*About this task*:
In the listing below, repeat exactly every line from the first through the line containing "small-sphere absorption in water over the 400–700", with nothing else.

..........

First-principles data

With DFT-r2SCAN, we obtain for Nb5Cu4Ge4 (I4/m) an optical dielectric constant (real part, 633 nm) of 3.8 and an imaginary part of the dielectric function at 633 nm of 20. With DFT-r2SCAN, we obtain for monoclinic ZrNbCo2 (P21/m, No. 11) an average Bader volume per Zr atom of 14.1 Å³, an average Bader volume per Nb atom of 14.8 Å³ and an average Bader volume per Co atom of 16.2 Å³.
DFT results

Ag2PdF4 [P21/c]
functional: DFT-r2SCAN
B<sub>0</sub>: 58 GPa

zinc-blende indium phosphide [#216]
functional: r²SCAN+rVV10
band-gap shift per unit pressure: 81.2 meV/GPa
computed change in band gap per unit volumetric strain: -5.75 eV
computed V(∂E<sub>g</sub>^dir/∂V): -5.75 eV
bulk modulus: 70.8 GPa
experimental value: pressure slope of the gap 87.1 meV/GPa (single crystal, 1.3e+19 carriers per cm³, 298 K, direct gap, n-type, linear coefficient of quadratic fit, photoluminescence), bulk modulus 72.5 GPa

Hf<sub>2</sub>PdAl<sub>8</sub> [#123]
functional: DFT-r2SCAN
R(450 nm): 54 %
R(550 nm): 51 %
R(633 nm): 51 %
R(650 nm): 52 %

CsTlAgCl<sub>4</sub> [#63]
functional: r²SCAN+rVV10
Ag–Cl nearest-neighbor distance: 2.51 Å
Tl–Cl nearest-neighbor distance: 3.23 Å
Cs–Cl nearest-neighbor distance: 3.28 Å

Sc<sub>2</sub>Ni<sub>9</sub>Al [#123]
functional: DFT-r2SCAN
magnetization: 0.17 T
DOS spin polarization at E<sub>F</sub>: -75 %

Y<sub>2</sub>SCl<sub>4</sub> [#15]
functional: r²SCAN + spin-orbit coupling
band gap E<sub>g</sub> including spin-orbit coupling (r2SCAN): 3.90 eV

K<sub>2</sub>Co(HPO<sub>3</sub>)<sub>2</sub>·2H<sub>2</sub>O [#12]
functional: r²SCAN+U
effective hole mass parallel to b: 1.5 m_e

Tl<sub>8</sub>HgS<sub>4</sub> [#166]
functional: r²SCAN+rVV10
small-sphere absorption in water over the 400–700 nm range: 9.9 μm²/μm³
small-sphere absorption in water over the 700–1350 nm range: 2.3 μm²/μm³

Ca<sub>5</sub>AgO<sub>6</sub> [#12]
functional: DFT-r2SCAN
elastic stiffness constant C<sub>46</sub>: -3.6 GPa

K<sub>2</sub>TaF<sub>7</sub> (potassium heptafluorotantalate) [#62]
functional: DFT-r2SCAN
spin-orbit-corrected cohesive energy E<sub>coh</sub>: 5.00 eV per atom

Na3LiNp2N6 [C2/m]
functional: DFT-r2SCAN
non-SOC r2SCAN band gap: 0.74 eV

Ni<sub>8</sub>Bi<sub>8</sub>SI [#75]
functional: DFT-r2SCAN
Ni 3d PDOS at E<sub>F</sub> (states/eV/Ni atom): 0.69
Bi 6s PDOS at E<sub>F</sub> (states/eV/Bi atom): 0.016
Bi 6p PDOS at E<sub>F</sub> (states/eV/Bi atom): 0.32
S 3p PDOS at E<sub>F</sub> (states/eV/S atom): 0.55
I 5p PDOS at E<sub>F</sub> (states/eV/I atom): 0.22

Ca3ZnAl4O10 [Pca21]
functional: DFT-r2SCAN
density of states effective mass for electrons: 0.45 m_e
effective conduction band density of states (300 K): 7.6e+18 per cm³
gap to the next-higher conduction band: 0.47 eV
effective hole mass: 7.8 m_e
hole density-of-states effective mass: 11 m_e
effective density of states at the valence band edge at 300 K: 8.8e+20 per cm³

Ba<sub>2</sub>ZnSi [#11]
functional: DFT-r2SCAN
reflectance trough wavelength: 600 nm
reflectivity at the dip wavelength: 37 %

La<sub>2</sub>Ni<sub>3</sub>InSn<sub>4</sub> [#115]
functional: DFT-r2SCAN
average volume per atom: 22 Å^3/atom

Ce<sub>2</sub>Rh<sub>3</sub>Si<sub>5</sub> [#72]
functional: DFT-r2SCAN
rigidity modulus: 70.8 GPa
Young's modulus E: 182 GPa
Poisson's ratio: 0.28
density ρ: 7.16 g/cc
bulk modulus: 139 GPa
universal anisotropy index A^U: 0.33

First-principles data

Formula  Space group  Case  Theory  Calculated band gap [eV]  expt.
scandium oxide  R3m  +2.4% uniaxial deformation along [11-20], cell otherwise fixed  DFT-PBE  2.93  unstrained Sc2O3 (cubic, Ia-3): band gap 6.0 eV
CuLi2F3  Immm  at 4.5 GPa  r2SCAN+D3(BJ)  0.84  -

..........

*Output for this exercise*:
First-principles data

With DFT-r2SCAN, we obtain for Nb5Cu4Ge4 (I4/m) an optical dielectric constant (real part, 633 nm) of 3.8 and an imaginary part of the dielectric function at 633 nm of 20. With DFT-r2SCAN, we obtain for monoclinic ZrNbCo2 (P21/m, No. 11) an average Bader volume per Zr atom of 14.1 Å³, an average Bader volume per Nb atom of 14.8 Å³ and an average Bader volume per Co atom of 16.2 Å³.
DFT results

Ag2PdF4 [P21/c]
functional: DFT-r2SCAN
B<sub>0</sub>: 58 GPa

zinc-blende indium phosphide [#216]
functional: r²SCAN+rVV10
band-gap shift per unit pressure: 81.2 meV/GPa
computed change in band gap per unit volumetric strain: -5.75 eV
computed V(∂E<sub>g</sub>^dir/∂V): -5.75 eV
bulk modulus: 70.8 GPa
experimental value: pressure slope of the gap 87.1 meV/GPa (single crystal, 1.3e+19 carriers per cm³, 298 K, direct gap, n-type, linear coefficient of quadratic fit, photoluminescence), bulk modulus 72.5 GPa

Hf<sub>2</sub>PdAl<sub>8</sub> [#123]
functional: DFT-r2SCAN
R(450 nm): 54 %
R(550 nm): 51 %
R(633 nm): 51 %
R(650 nm): 52 %

CsTlAgCl<sub>4</sub> [#63]
functional: r²SCAN+rVV10
Ag–Cl nearest-neighbor distance: 2.51 Å
Tl–Cl nearest-neighbor distance: 3.23 Å
Cs–Cl nearest-neighbor distance: 3.28 Å

Sc<sub>2</sub>Ni<sub>9</sub>Al [#123]
functional: DFT-r2SCAN
magnetization: 0.17 T
DOS spin polarization at E<sub>F</sub>: -75 %

Y<sub>2</sub>SCl<sub>4</sub> [#15]
functional: r²SCAN + spin-orbit coupling
band gap E<sub>g</sub> including spin-orbit coupling (r2SCAN): 3.90 eV

K<sub>2</sub>Co(HPO<sub>3</sub>)<sub>2</sub>·2H<sub>2</sub>O [#12]
functional: r²SCAN+U
effective hole mass parallel to b: 1.5 m_e

Tl<sub>8</sub>HgS<sub>4</sub> [#166]
functional: r²SCAN+rVV10
small-sphere absorption in water over the 400–700 nm range: 9.9 μm²/μm³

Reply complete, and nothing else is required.